## Work item
Start at the line with "is 33.62 cm⁻¹." in the records below, stop at the line with "strain, ε = -3%)?", and return every line in that span exactly, the two end lines included.

====

Computed values

Q: What does r2SCAN give for RbNa$_{2}$AgO$_{2}$ in Pnnm (lattice fixed to that of RbNa$_{2}$AuO$_{2}$)?
A: The lowest optical phonon at the zone centre (negative if imaginary) is 41.98 cm⁻¹.

Task: estimate the r2SCAN result for Ga5AlSb6 in P31m.
Answer: lowest optical phonon at the zone centre (negative if imaginary) 43.96 cm⁻¹, mean lattice thermal conductivity at 300 K 30.50 W/(m K), lattice thermal conductivity across the c axis at 300 K 30.41 W/(m K), lattice thermal conductivity along the c axis at 300 K 30.67 W/(m K) and mean lattice thermal conductivity at 300 K with a single isotope of each element 31.05 W/(m K)

Q: What does PET-OMat-S (machine-learned potential) give for BeAg₂TiS₄ (beryllium silver titanium sulfide) in I4̄2m (ε_[100] = -1%, uniaxial)?
A: The lowest optical phonon at the zone centre (negative if imaginary) is 50.21 cm⁻¹.

Q: What does r²SCAN+D3(BJ) give for TiPtS$_{2}$Se$_{2}$ in P3m1?
A: The lowest optical phonon at the zone centre (negative if imaginary) is 30.39 cm⁻¹.

Q: What does PBEsol give for CrFeCoSi in F$\bar{4}$3m?
A: The lowest optical phonon at the zone centre (negative if imaginary) is 257.9 cm⁻¹.

Task: estimate the PBEsol result for Sr$_{6}$ZrSe$_{8}$ in Fm$\bar{3}$m.
Answer: lowest optical phonon at the zone centre (negative if imaginary) 57.69 cm⁻¹, mean electronic relative permittivity 5.621, mean lattice thermal conductivity at 300 K 3.325 W/(m K), mean lattice thermal conductivity at 300 K with a single isotope of each element 3.378 W/(m K), long-wavelength refractive index (mean over directions) 2.371 and birefringence (extraordinary less ordinary index) 0.000

Task: estimate the PBEsol result for orthorhombic perovskite SrZrO$_{3}$ in Pnma ((001) biaxial strain, ε = +2%).
Answer: lowest optical phonon at the zone centre (negative if imaginary) 92.15 cm⁻¹, mean electronic relative permittivity 4.673 and long-wavelength refractive index (mean over directions) 2.162

Q: What does MACE-MPA-0 (machine-learned potential) give for CsAuHgTe$_{2}$ in Cmme?
A: The lowest optical phonon at the zone centre (negative if imaginary) is 10.87 cm⁻¹.

Q: What does rVV10 give for Zr$_{3}$S$_{4}$Te$_{2}$ in P$\bar{3}$m1 (P = 3 GPa)?
A: The lowest optical phonon at the zone centre (negative if imaginary) is 27.32 cm⁻¹.

Q: What does PET-MAD-S 1.6 (machine-learned potential) give for Ag$_{2}$HgSiSe$_{4}$ in I$\bar{4}$2m (strained +4.5% in shear between [110] and [001])?
A: The lowest optical phonon at the zone centre (negative if imaginary) is 17.19 cm⁻¹.

Q: What does PBEsol give for ZrAuCu$_{4}$ in F$\bar{4}$3m (+1.6% biaxial strain in (111), no Poisson relaxation)?
A: The lowest optical phonon at the zone centre (negative if imaginary) is 96.25 cm⁻¹.

Task: estimate the PBEsol result for V3W5 in Im-3m.
Answer: lowest optical phonon at the zone centre (negative if imaginary) 150.1 cm⁻¹

Task: estimate the PBEsol result for Nb2MoO8 in P1 (+0.8% biaxial strain in the (001) plane).
Answer: lowest optical phonon at the zone centre (negative if imaginary) 59.83 cm⁻¹, mean electronic relative permittivity 5.329 and long-wavelength refractive index (mean over directions) 2.308

Q: What does PBEsol give for Zn2Ge2Bi3As in C2?
A: The lowest optical phonon at the zone centre (negative if imaginary) is 31.90 cm⁻¹.

Task: estimate the r2SCAN result for Rb2LiAlF6 in Fm-3m.
Answer: lowest optical phonon at the zone centre (negative if imaginary) 116.8 cm⁻¹, mean electronic relative permittivity 2.109, long-wavelength refractive index (mean over directions) 1.452 and birefringence (extraordinary less ordinary index) 0.000

Q: What does PBEsol give for CaIrSi$_{3}$ in I4mm?
A: The lowest optical phonon at the zone centre (negative if imaginary) is 140.1 cm⁻¹.

Q: What does CHGNet 0.3.0+D3(BJ) (machine-learned potential) give for CuSeO3 in P-1 (at 4 GPa) (remark: not the ground state)?
A: The lowest optical phonon at the zone centre (negative if imaginary) is 76.03 cm⁻¹.

Task: estimate the r2SCAN result for TaNb2Au6 in R-3m (at 6 GPa).
Answer: lowest optical phonon at the zone centre (negative if imaginary) 53.62 cm⁻¹

Task: estimate the PBEsol result for Rb$_{2}$SrSnS$_{4}$ in I$\bar{4}$2m.
Answer: lowest optical phonon at the zone centre (negative if imaginary) 57.79 cm⁻¹, mean electronic relative permittivity 4.584, long-wavelength refractive index (mean over directions) 2.141 and birefringence (extraordinary less ordinary index) 0.085

Q: What does EAM (force field) give for Ti$_{2}$ZrAl$_{5}$ in I4/mmm?
A: The lowest optical phonon at the zone centre (negative if imaginary) is 67.67 cm⁻¹.

Task: estimate the r2SCAN result for cuprite Cu$_{2}$O (strained +1.5% in shear between [110] and [001]).
Answer: lowest optical phonon at the zone centre (negative if imaginary) 71.31 cm⁻¹

Q: What does PBEsol give for InAl$_{3}$As$_{3}$N in Pm?
A: The lowest optical phonon at the zone centre (negative if imaginary) is 33.62 cm⁻¹.

Q: What does r2SCAN give for Sr$_{2}$CdSe$_{2}$F$_{2}$ in P$\bar{4}$m2?
A: The lowest optical phonon at the zone centre (negative if imaginary) is 61.02 cm⁻¹, the mean electronic relative permittivity is 4.435 and the long-wavelength refractive index (mean over directions) is 2.106.

Q: What does MACE-MPA-0 (machine-learned potential) give for CdSnPAs in R3m?
A: The lowest optical phonon at the zone centre (negative if imaginary) is 52.40 cm⁻¹.

Q: What does r2SCAN give for Sr$_{4}$BaS$_{5}$ in I4/mmm?
A: The lowest optical phonon at the zone centre (negative if imaginary) is 48.09 cm⁻¹, the mean lattice thermal conductivity at 300 K is 6.050 W/(m K), the lattice thermal conductivity across the c axis at 300 K is 6.760 W/(m K) and the mean lattice thermal conductivity at 300 K with a single isotope of each element is 6.082 W/(m K).

Q: What does r2SCAN give for Au$_{3}$Pd$_{2}$ in I4/mmm?
A: The lowest optical phonon at the zone centre (negative if imaginary) is 56.50 cm⁻¹.

Task: estimate the SevenNet-0+D3(BJ) (machine-learned potential) result for LaYO$_{2}$ in R$\bar{3}$m.
Answer: lowest optical phonon at the zone centre (negative if imaginary) 41.70 cm⁻¹

Q: What does PBEsol give for RuCu in I4$_{1}$/amd?
A: The lowest optical phonon at the zone centre (negative if imaginary) is 176.8 cm⁻¹, the resistivity from phonons at 300 K (in the basal plane) is 20.02 μΩ cm, the resistivity from phonons at 300 K (along c) is 31.06 μΩ cm, the electron-phonon coupling constant λ is 0.575 and the electrons' mean free path at 300 K is 3.237 nm.

Q: What does PBEsol give for CaLaCu in Cmcm?
A: The lowest optical phonon at the zone centre (negative if imaginary) is 57.03 cm⁻¹.

Task: estimate the EAM (force field) result for Ni5Al3 in Cmmm (+1% biaxial strain in the (010) plane).
Answer: lowest optical phonon at the zone centre (negative if imaginary) 103.9 cm⁻¹

Q: What does PET-OMAD-S+D3(BJ) (machine-learned potential) give for Be2Hg2STe3 in Pmm2 (-3% biaxial strain in the (001) plane, other dimensions held)?
A: The lowest optical phonon at the zone centre (negative if imaginary) is -25.22 cm⁻¹.

Q: What does MACE-MPA-0 (machine-learned potential) give for In$_{2}$Al$_{4}$P$_{3}$Sb$_{3}$ in P3m1 ((11$\bar{2}$0) biaxial strain, ε = -3%)?
A: The lowest optical phonon at the zone centre (negative if imaginary) is 23.22 cm⁻¹.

====

## Problem solution
A: The lowest optical phonon at the zone centre (negative if imaginary) is 33.62 cm⁻¹.

Q: What does r2SCAN give for Sr$_{2}$CdSe$_{2}$F$_{2}$ in P$\bar{4}$m2?
A: The lowest optical phonon at the zone centre (negative if imaginary) is 61.02 cm⁻¹, the mean electronic relative permittivity is 4.435 and the long-wavelength refractive index (mean over directions) is 2.106.

Q: What does MACE-MPA-0 (machine-learned potential) give for CdSnPAs in R3m?
A: The lowest optical phonon at the zone centre (negative if imaginary) is 52.40 cm⁻¹.

Q: What does r2SCAN give for Sr$_{4}$BaS$_{5}$ in I4/mmm?
A: The lowest optical phonon at the zone centre (negative if imaginary) is 48.09 cm⁻¹, the mean lattice thermal conductivity at 300 K is 6.050 W/(m K), the lattice thermal conductivity across the c axis at 300 K is 6.760 W/(m K) and the mean lattice thermal conductivity at 300 K with a single isotope of each element is 6.082 W/(m K).

Q: What does r2SCAN give for Au$_{3}$Pd$_{2}$ in I4/mmm?
A: The lowest optical phonon at the zone centre (negative if imaginary) is 56.50 cm⁻¹.

Task: estimate the SevenNet-0+D3(BJ) (machine-learned potential) result for LaYO$_{2}$ in R$\bar{3}$m.
Answer: lowest optical phonon at the zone centre (negative if imaginary) 41.70 cm⁻¹

Q: What does PBEsol give for RuCu in I4$_{1}$/amd?
A: The lowest optical phonon at the zone centre (negative if imaginary) is 176.8 cm⁻¹, the resistivity from phonons at 300 K (in the basal plane) is 20.02 μΩ cm, the resistivity from phonons at 300 K (along c) is 31.06 μΩ cm, the electron-phonon coupling constant λ is 0.575 and the electrons' mean free path at 300 K is 3.237 nm.

Q: What does PBEsol give for CaLaCu in Cmcm?
A: The lowest optical phonon at the zone centre (negative if imaginary) is 57.03 cm⁻¹.

Task: estimate the EAM (force field) result for Ni5Al3 in Cmmm (+1% biaxial strain in the (010) plane).
Answer: lowest optical phonon at the zone centre (negative if imaginary) 103.9 cm⁻¹

Q: What does PET-OMAD-S+D3(BJ) (machine-learned potential) give for Be2Hg2STe3 in Pmm2 (-3% biaxial strain in the (001) plane, other dimensions held)?
A: The lowest optical phonon at the zone centre (negative if imaginary) is -25.22 cm⁻¹.

Q: What does MACE-MPA-0 (machine-learned potential) give for In$_{2}$Al$_{4}$P$_{3}$Sb$_{3}$ in P3m1 ((11$\bar{2}$0) biaxial strain, ε = -3%)?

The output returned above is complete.